◆ Activity
Check each line below for the word "potential", and copy those that have it.

◆ Extracted material
With DFT-r2SCAN, we obtain for the Ca5Si3/silicon (111) metal-semiconductor junction, with interfacial Ga an areal energy density of the interface of 0.34 J/m^2.
With r2SCAN+rVV10, we obtain for L12 VRh3 (110) grown on cubic barium fluoride (111) (remark: this method failed a lab check: work of separation) an ideal work of separation (W_sep) of 1.06 J/m^2.
With DFT-HSE06, we obtain for Pt(311)/GaN(10-10) interface with Se on the N site (impurity sheet density 2.02×10¹⁴ cm⁻²) (remark: a lone dopant may differ; an idealized interface; the same calculation in r2SCAN failed its lab check on Si and Ge) an energy for N-site substitution in the GaN interior with respect to the main interfacial site of 3.20 eV, an energy difference (N site in the 3rd atomic plane of GaN minus main interface site) of 1.18 eV and an energy with respect to the main interfacial site when replacing nitrogen in the first atomic layer of GaN of 0.00 eV.
With DFT-r2SCAN, we obtain for the titanium carbide/O-terminated diamond (001) metal-semiconductor junction an areal energy density of the interface of -4.54 J/m^2.
With DFT-r2SCAN, we obtain for crystalline TiZrC2/hafnium oxide, with 4.5 O/nm² at the interface (remark: a learned potential made the glass; this method failed its lab check) a metal gate effective work function of 3.381 eV.
Calculations on tin (100) on a Sc-terminated scandium diboride (0001) (aluminium diboride type) substrate with r2SCAN+rVV10 yield a separation work of 2.57 J/m^2, a work of adhesion W_ad (at most 2γ_metal) of 1.19 J/m^2, a Young–Dupré contact angle of 0 deg and a vertical distance across the interface of 2.51 angstrom.
With r2SCAN+rVV10 with HSE06 band edges, we obtain for monoclinic yttrium niobate (010) contacted by hexagonal Pt2B (0001) (remark: this method failed a lab check: a barrier's change between two metals on one substrate) an electron Schottky barrier of 1.15 eV and a hole Schottky barrier of 4.04 eV.
Calculations on tetragonal zinc tin arsenide (110) on top of tetragonal AlGaAs2 (100) [zincblende (110)] with DFT-HSE06 (remark: not checked against measurements) yield a valence band step from the substrate to the film of 0.35 eV and a conduction band step from the substrate to the film of -0.75 eV.
With r2SCAN+rVV10 with HSE06 band edges, we obtain for tetragonal AlGaAs2 (112) [zincblende (110)] on top of tetragonal HgCdTe2 (100) [zincblende (110)] a valence band step from the substrate to the film of -0.05 eV and a conduction band step from the substrate to the film of 1.27 eV.
With r2SCAN+rVV10, we obtain for orthorhombic Si2CN4 (100) grown on hexagonal ruthenium (0001) (remark: this method missed its lab check) a total (electronic + ionic) dielectric constant of the film's bulk phase along the interface normal of 5.17 and an electronic contribution to the film material's bulk dielectric constant along the normal of 2.85.
Calculations on cubic ZrMo2 (111) grown on rhombohedral Sr3P2O8 (0001) with r2SCAN+rVV10 yield a minimum atom–atom distance between film and substrate of 2.35 angstrom and an interface dipole (ID) of 4.44 eV.
Calculations on cobalt aluminide (110) on a dimolybdenum carbide (111) (ζ-Fe2N type) substrate with r2SCAN+rVV10 yield a separation work of 3.30 J/m^2, a work of adhesion W_ad (at most 2γ_metal) of 3.30 J/m^2, a Young–Dupré contact angle of 77 deg and a vertical distance across the interface of 1.70 angstrom.
Calculations on zinc (0001) on an aluminum fluoride (01−12) (rhombohedral trifluoride type) substrate with r2SCAN+rVV10 with HSE06 band edges yield an electron Schottky barrier of 1.63 eV.
With r2SCAN+rVV10, we obtain for Pnma Na2S5(110) on Pna21 MgGeN2(010) an ideal work of separation (W_sep) of 0.80 J/m^2, a minimum atom–atom distance between film and substrate of 1.72 angstrom and an interface dipole (ID) of -1.00 eV.
With r2SCAN+rVV10 with HSE06 band edges, we obtain for tetragonal tin monoxide (001) contacted by cubic TbHg (100) (remark: this method failed a lab check: a barrier's change between two metals on one substrate; 4f levels left out) an electron Schottky barrier of -0.12 eV and a hole Schottky barrier of 0.37 eV.
Calculations on trigonal hafnium ditelluride (0001) grown on orthorhombic thallium iodide (010) with r2SCAN+rVV10 yield a minimum atom–atom distance between film and substrate of 3.68 angstrom and an interface dipole (ID) of 0.07 eV.
With a dielectric-dependent hybrid with spin–orbit coupling, we obtain for the LaIn0.5Lu0.5O3/lanthanum scandate heterojunction, strained to LaScO3 (001) a valence band step from the second layer to the first layer of 0.359 eV, a computed energy gap of the first layer of 5.945 eV and a computed energy gap of the second layer of 6.168 eV.
Calculations on crystalline Ag3Ti on amorphous Al2O3 with DFT-r2SCAN (remark: a learned potential made the glass; this method failed its lab check) yield a metal gate effective work function of 4.128 eV.
Calculations on cubic BaMoO3 (100) grown on orthorhombic dicalcium silicide (001) with r2SCAN+rVV10 yield a minimum atom–atom distance between film and substrate of 2.28 angstrom and an interface dipole (ID) of 0.40 eV.
With HSE06 with spin–orbit coupling, we obtain for the Al0.6875Ga0.3125As0.75P0.25/In0.1875Ga0.8125As0.6875P0.3125 heterojunction, strained to GaAs (001) a conduction band step from the first layer to the second layer of -0.151 eV, a valence band step from the second layer to the first layer of -0.375 eV, a computed energy gap of the first layer of 1.913 eV and a computed energy gap of the second layer of 1.386 eV.
Calculations on single-layer lead iodide in contact with cobalt disilicide (110) with r2SCAN+rVV10 with HSE06 band edges (remark: this method failed a lab check: a barrier's change between two contacts, against spectra) yield a hole Schottky barrier of 2.071 eV.
Calculations on VSi2 on Si(001), with segregated Sn with r2SCAN with HSE06 band edges (remark: this method failed its lab check) yield an electron Schottky barrier of 0.63 eV and a hole Schottky barrier of 0.49 eV.
With DFT-r2SCAN, we obtain for the IrGa/H-terminated diamond (110) metal-semiconductor junction an areal energy density of the interface of 0.37 J/m^2.
With r2SCAN with HSE06 band edges, we obtain for the PtIn2/gallium nitride (0001) metal-semiconductor junction (remark: this method failed its lab check) an electron Schottky barrier of 0.97 eV and a hole Schottky barrier of 2.18 eV.
Calculations on PtS2 on WSe2 with HSE06 with r2SCAN's spin-orbit shift yield a computed energy gap of the bottom layer of 1.720 eV and a computed energy gap of the top layer of 2.621 eV.
With r2SCAN+rVV10, we obtain for orthorhombic SrSi6N8 (010) grown on tetragonal platinum(II) sulfide (112) an ideal work of separation (W_sep) of 1.81 J/m^2, a minimum atom–atom distance between film and substrate of 1.71 angstrom and an interface dipole (ID) of -0.21 eV.
Calculations on the gold/indium phosphide (001) metal-semiconductor junction with DFT-r2SCAN yield an areal energy density of the interface of 0.39 J/m^2.
With r2SCAN+rVV10, we obtain for bcc tungsten (100) grown on wurtz-stannite copper zinc silicon sulfide (110) a minimum atom–atom distance between film and substrate of 2.41 angstrom and an interface dipole (ID) of 0.09 eV.
With r2SCAN+rVV10 with HSE06 band edges, we obtain for monoclinic boron carbide (010) contacted by orthorhombic platinum silicide (011) (remark: this method failed a lab check: a barrier's change between two metals on one substrate) an electron Schottky barrier of 2.25 eV and a hole Schottky barrier of 1.54 eV.
With r2SCAN+rVV10 with HSE06 band edges, we obtain for zircon-type hafnium silicate (101) on top of tetragonal CdZnTe2 (100) [zincblende (110)] a valence band step from the substrate to the film of -2.84 eV and a conduction band step from the substrate to the film of 2.92 eV.
Calculations on α-V2C (010) grown on tetragonal copper indium sulfide (101) with r2SCAN+rVV10 (remark: this method failed a lab check: work of separation) yield an ideal work of separation (W_sep) of 2.75 J/m^2.
Calculations on α2-Ti3Al (0001) grown on trigonal calcium iodide (0001) with r2SCAN+rVV10 (remark: this method failed a lab check: work of separation) yield an ideal work of separation (W_sep) of 0.63 J/m^2.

◆ Exercise output
With DFT-r2SCAN, we obtain for crystalline TiZrC2/hafnium oxide, with 4.5 O/nm² at the interface (remark: a learned potential made the glass; this method failed its lab check) a metal gate effective work function of 3.381 eV.
Calculations on crystalline Ag3Ti on amorphous Al2O3 with DFT-r2SCAN (remark: a learned potential made the glass; this method failed its lab check) yield a metal gate effective work function of 4.128 eV.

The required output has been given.